◆ **The problem**:
Repeat the entries beneath in their entirety, precisely as given.
### Exercise data
Calculated properties

orthorhombic Ba3Pb5 (Cmcm), DFT-r2SCAN optimised structure, b_0 < a_0 < c_0 by LAK + Boltzmann transport with a constant mean free path (remark: not checked against measurements) => transverse Lorentz-force magnetoresistance Δρ/ρ (mean over three axes, B × MFP = 100 T nm) 3.1 %, transverse Lorentz-force magnetoresistance Δρ/ρ (mean over three axes, B × MFP = 1000 T nm) 84 %, longitudinal orbital magnetoresistance Δρ/ρ at Bℓ = 100 T nm, averaged over three axes 2.0 %, longitudinal orbital magnetoresistance Δρ/ρ at Bℓ = 1000 T nm, averaged over three axes 32 %
the gas-phase reaction V(OMe)4 + NH3 → V(NH2)(OMe)3 + MeOH by transition-state theory on ωB97M(2)//PBE0-D3(BJ) (remark: not checked against measurements; the barrier from the reactants' complex may be much higher) => log10 of the effective first-order rate constant in s⁻¹ for 100 Pa of coreactant at 200 °C -4.0, log10 of the effective first-order rate constant in s⁻¹ for 100 Pa of coreactant at 300 °C -2.8, log10 of the effective first-order rate constant in s⁻¹ for 100 Pa of coreactant at 400 °C -2.0
amorphous phase of In-Ga-Zn-O with 2:1:1 cation stoichiometry, O atom (bonded to 3 In at 2.04 to 2.06 Å), sample 4, generated by quenching, no defect introduced by DFT-r2SCAN (remark: such values missed their lab check; a learned potential made the glass) => C_Q (e²qQ/h) of ¹⁷O 4.81 MHz, electric-field-gradient (EFG) asymmetry η 0.37
gaseous AlCl(AsH3), name: (arsine)chloroaluminium by ωB97M-V without VV10//ωB97X-D3(BJ) => dipole moment 2.09 D
gaseous Hf(NMe2)(OH)2⁺, singlet, cation of: (dimethylamido)dihydroxohafnium by ωB97X-D3(BJ) => Hf–N distance 1.966 Å, center-to-ligand Hf-O separation 1.891 Å, N–Hf–O angle 111 degrees, bond angle ∠(O–Hf–O) 123 degrees
orthorhombic zirconium monosilicide (Cmcm), 0.2 at.% Zr-rich by PBEsol + transition-state theory with r²SCAN vibrations (remark: the same calculation in r2SCAN missed its lab check on diffusion in compounds; a lower path may exist) => activation energy for net-transport (non-tracer) diffusion of Zr along the c axis at 300 °C 2.53 eV, log₁₀(D_c / cm² s⁻¹) for net Zr transport at 100 °C (non-tracer) -38.0, log₁₀(D_c / cm² s⁻¹) for net Zr transport at 300 °C (non-tracer) -26.0, log₁₀(D_c / cm² s⁻¹) for net Zr transport at 400 °C (non-tracer) -22.7
gas-phase ion-pair formation e⁻ + CH2=CMeCOOMe → CH3C(CH2)CO2⁻ + CH3⁺ + e⁻, parent molecule: methyl methacrylate by PBE0-D3(BJ)//ωB97X-D3(BJ) (remark: not checked against measurements) => 0 K thermochemical threshold energy 10.33 eV
diamond cubic Si (Fd-3m), Hf on Si's site, neutral, Hf relaxed off the site by r²SCAN + T-matrix (remark: not checked against measurements) => resonance frequency for phonon scattering 1.2 THz
atomic O on bare a-InGaZnO4, surface coverage 0.86 /nm² by rev-vdW-DF2//r²SCAN+rVV10 (remark: not checked against measurements; one small patch, and a learned potential made the glass; a bond of the surface opens) => adsorption energy E_ads (negative = exothermic) -2.78 eV, adsorption energy E_ads, with ½ E(O2) as the adsorbate reference 0.30 eV
interstitial H near the HfO2/Si(001) interface, 2.2 Å into the amorphous HfO2 from interface 1, the upper (001) face of Si against HfO2, bonded to 1 O at charge +1, bonded to 1 Hf + 1 Si at charge -1, Fermi level at the VBM of Si, against H2 molecules by DFT-HSE06 (remark: one site in one model; not checked against measurements) => defect formation energy in charge state +1 -0.96 eV
two-atom system of uncharged P and Ru in free space, lowest of the calculated electronic states by scalar-relativistic r²SCAN => energy of the highest occupied orbital at an internuclear distance of 1.8 Å -4.44 eV, energy of the highest occupied orbital at an internuclear distance of 2 Å -4.44 eV
amorphous phase of In-Ga-Zn-O with 5:1:6 cation stoichiometry, Zn atom (bonded to 4 O; 2.63 Å from the defect) at interstitial H (charge +1; as a hydroxyl; nearest metals Zn at 2.3 Å, In at 2.4 Å, In at 2.5 Å, Zn at 2.6 Å and In at 3.0 Å) by DFT-r2SCAN (remark: not checked against measurements; a learned potential made the glass; without the cell's charged background, about 0.2 eV higher per unit of positive charge; with the core hole its sign may differ) => initial-state Zn 1s core-level shift (CLS) from the mean Zn binding energy in the defect-free film 0.23 eV, Zn 1s binding energy shift without final-state effects, relative to the same atom in the absence of the defect 0.11 eV
gas-phase dissociation NiCl2(py)⁺ → NiCl(py)⁺ + Cl, py: pyridine by ωB97M-V//ωB97X-D3(BJ) (remark: not checked against measurements; a ground state's spin is unsure; spin-contaminated) => dissociation energy D_0 1.20 eV
CO adsorbate on an ε-TaN(10-11) slab with N termination by detailed balance with unit sticking on RPBE//rev-vdW-DF2 (remark: the same calculation in rev-vdW-DF2 missed its lab check on binding energies) => log10(k_des/s⁻¹) at 200 °C 4.4, log10(k_des/s⁻¹) at 300 °C 6.6, log10(k_des/s⁻¹) at 400 °C 8.1
a-InGaO (In:Ga = 3:1), O atom (bonded to 2 In and 2 Ga at 1.89 to 2.45 Å), sample 1, generated by quenching, no defect introduced by DFT-r2SCAN (remark: such values missed their lab check; a learned potential made the glass) => C_Q (e²qQ/h) of ¹⁷O 3.11 MHz, electric-field-gradient (EFG) asymmetry η 0.78
gas-phase dissociative electron attachment e⁻ + GeCl3(acac) → GeCl2(acac)⁻ (rearranged) + Cl, acac: acetylacetonato by ωB97M-V//ωB97X-D3(BJ) (remark: not checked against measurements) => 0 K thermochemical threshold energy 0.07 eV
######
◆ **Result for this task**:
Calculated properties

orthorhombic Ba3Pb5 (Cmcm), DFT-r2SCAN optimised structure, b_0 < a_0 < c_0 by LAK + Boltzmann transport with a constant mean free path (remark: not checked against measurements) => transverse Lorentz-force magnetoresistance Δρ/ρ (mean over three axes, B × MFP = 100 T nm) 3.1 %, transverse Lorentz-force magnetoresistance Δρ/ρ (mean over three axes, B × MFP = 1000 T nm) 84 %, longitudinal orbital magnetoresistance Δρ/ρ at Bℓ = 100 T nm, averaged over three axes 2.0 %, longitudinal orbital magnetoresistance Δρ/ρ at Bℓ = 1000 T nm, averaged over three axes 32 %
the gas-phase reaction V(OMe)4 + NH3 → V(NH2)(OMe)3 + MeOH by transition-state theory on ωB97M(2)//PBE0-D3(BJ) (remark: not checked against measurements; the barrier from the reactants' complex may be much higher) => log10 of the effective first-order rate constant in s⁻¹ for 100 Pa of coreactant at 200 °C -4.0, log10 of the effective first-order rate constant in s⁻¹ for 100 Pa of coreactant at 300 °C -2.8, log10 of the effective first-order rate constant in s⁻¹ for 100 Pa of coreactant at 400 °C -2.0
amorphous phase of In-Ga-Zn-O with 2:1:1 cation stoichiometry, O atom (bonded to 3 In at 2.04 to 2.06 Å), sample 4, generated by quenching, no defect introduced by DFT-r2SCAN (remark: such values missed their lab check; a learned potential made the glass) => C_Q (e²qQ/h) of ¹⁷O 4.81 MHz, electric-field-gradient (EFG) asymmetry η 0.37
gaseous AlCl(AsH3), name: (arsine)chloroaluminium by ωB97M-V without VV10//ωB97X-D3(BJ) => dipole moment 2.09 D
gaseous Hf(NMe2)(OH)2⁺, singlet, cation of: (dimethylamido)dihydroxohafnium by ωB97X-D3(BJ) => Hf–N distance 1.966 Å, center-to-ligand Hf-O separation 1.891 Å, N–Hf–O angle 111 degrees, bond angle ∠(O–Hf–O) 123 degrees
orthorhombic zirconium monosilicide (Cmcm), 0.2 at.% Zr-rich by PBEsol + transition-state theory with r²SCAN vibrations (remark: the same calculation in r2SCAN missed its lab check on diffusion in compounds; a lower path may exist) => activation energy for net-transport (non-tracer) diffusion of Zr along the c axis at 300 °C 2.53 eV, log₁₀(D_c / cm² s⁻¹) for net Zr transport at 100 °C (non-tracer) -38.0, log₁₀(D_c / cm² s⁻¹) for net Zr transport at 300 °C (non-tracer) -26.0, log₁₀(D_c / cm² s⁻¹) for net Zr transport at 400 °C (non-tracer) -22.7
gas-phase ion-pair formation e⁻ + CH2=CMeCOOMe → CH3C(CH2)CO2⁻ + CH3⁺ + e⁻, parent molecule: methyl methacrylate by PBE0-D3(BJ)//ωB97X-D3(BJ) (remark: not checked against measurements) => 0 K thermochemical threshold energy 10.33 eV
diamond cubic Si (Fd-3m), Hf on Si's site, neutral, Hf relaxed off the site by r²SCAN + T-matrix (remark: not checked against measurements) => resonance frequency for phonon scattering 1.2 THz
atomic O on bare a-InGaZnO4, surface coverage 0.86 /nm² by rev-vdW-DF2//r²SCAN+rVV10 (remark: not checked against measurements; one small patch, and a learned potential made the glass; a bond of the surface opens) => adsorption energy E_ads (negative = exothermic) -2.78 eV, adsorption energy E_ads, with ½ E(O2) as the adsorbate reference 0.30 eV
interstitial H near the HfO2/Si(001) interface, 2.2 Å into the amorphous HfO2 from interface 1, the upper (001) face of Si against HfO2, bonded to 1 O at charge +1, bonded to 1 Hf + 1 Si at charge -1, Fermi level at the VBM of Si, against H2 molecules by DFT-HSE06 (remark: one site in one model; not checked against measurements) => defect formation energy in charge state +1 -0.96 eV
two-atom system of uncharged P and Ru in free space, lowest of the calculated electronic states by scalar-relativistic r²SCAN => energy of the highest occupied orbital at an internuclear distance of 1.8 Å -4.44 eV, energy of the highest occupied orbital at an internuclear distance of 2 Å -4.44 eV
amorphous phase of In-Ga-Zn-O with 5:1:6 cation stoichiometry, Zn atom (bonded to 4 O; 2.63 Å from the defect) at interstitial H (charge +1; as a hydroxyl; nearest metals Zn at 2.3 Å, In at 2.4 Å, In at 2.5 Å, Zn at 2.6 Å and In at 3.0 Å) by DFT-r2SCAN (remark: not checked against measurements; a learned potential made the glass; without the cell's charged background, about 0.2 eV higher per unit of positive charge; with the core hole its sign may differ) => initial-state Zn 1s core-level shift (CLS) from the mean Zn binding energy in the defect-free film 0.23 eV, Zn 1s binding energy shift without final-state effects, relative to the same atom in the absence of the defect 0.11 eV
gas-phase dissociation NiCl2(py)⁺ → NiCl(py)⁺ + Cl, py: pyridine by ωB97M-V//ωB97X-D3(BJ) (remark: not checked against measurements; a ground state's spin is unsure; spin-contaminated) => dissociation energy D_0 1.20 eV
CO adsorbate on an ε-TaN(10-11) slab with N termination by detailed balance with unit sticking on RPBE//rev-vdW-DF2 (remark: the same calculation in rev-vdW-DF2 missed its lab check on binding energies) => log10(k_des/s⁻¹) at 200 °C 4.4, log10(k_des/s⁻¹) at 300 °C 6.6, log10(k_des/s⁻¹) at 400 °C 8.1
a-InGaO (In:Ga = 3:1), O atom (bonded to 2 In and 2 Ga at 1.89 to 2.45 Å), sample 1, generated by quenching, no defect introduced by DFT-r2SCAN (remark: such values missed their lab check; a learned potential made the glass) => C_Q (e²qQ/h) of ¹⁷O 3.11 MHz, electric-field-gradient (EFG) asymmetry η 0.78
gas-phase dissociative electron attachment e⁻ + GeCl3(acac) → GeCl2(acac)⁻ (rearranged) + Cl, acac: acetylacetonato by ωB97M-V//ωB97X-D3(BJ) (remark: not checked against measurements) => 0 K thermochemical threshold energy 0.07 eV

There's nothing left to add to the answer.